→ **What is required**
The answer is the full set of records below, transcribed exactly.

Items from a data source
First-principles data

crystal, symmetry, method, mean atomic volume [Å^3/atom]
La2Ni3Sn4Zn, "P-4m2, tetragonal", DFT-r2SCAN, 21
AlCuHf2, "Amm2, orthorhombic", DFT-r2SCAN, 18
F5LiRh, "C2/c, monoclinic", DFT-r2SCAN, 12
ZrNbN, P4/nmm, DFT-r2SCAN, 14
Ag2CuMg, "Fm-3m, cubic", DFT-r2SCAN, 16
CaY2Pd, Cmcm, DFT-r2SCAN, 29
InK3S8U3, "R-3m, rhombohedral", r2SCAN+rVV10, 28
Au3Cu2Mg2, "Cmmm, orthorhombic", DFT-r2SCAN, 16
AuKPuSe3, "Cmcm, orthorhombic", r2SCAN+rVV10, 27
BiK3Pu3S8, "R-3m, rhombohedral", r2SCAN+rVV10, 28
Cl5MnTl2, "Cm, monoclinic", r2SCAN+U+rVV10, 28
FrO8P2Sb, "P-3, trigonal", DFT-r2SCAN, 16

→ **Reply to the task**
First-principles data

crystal, symmetry, method, mean atomic volume [Å^3/atom]
La2Ni3Sn4Zn, "P-4m2, tetragonal", DFT-r2SCAN, 21
AlCuHf2, "Amm2, orthorhombic", DFT-r2SCAN, 18
F5LiRh, "C2/c, monoclinic", DFT-r2SCAN, 12
ZrNbN, P4/nmm, DFT-r2SCAN, 14
Ag2CuMg, "Fm-3m, cubic", DFT-r2SCAN, 16
CaY2Pd, Cmcm, DFT-r2SCAN, 29
InK3S8U3, "R-3m, rhombohedral", r2SCAN+rVV10, 28
Au3Cu2Mg2, "Cmmm, orthorhombic", DFT-r2SCAN, 16
AuKPuSe3, "Cmcm, orthorhombic", r2SCAN+rVV10, 27
BiK3Pu3S8, "R-3m, rhombohedral", r2SCAN+rVV10, 28
Cl5MnTl2, "Cm, monoclinic", r2SCAN+U+rVV10, 28
FrO8P2Sb, "P-3, trigonal", DFT-r2SCAN, 16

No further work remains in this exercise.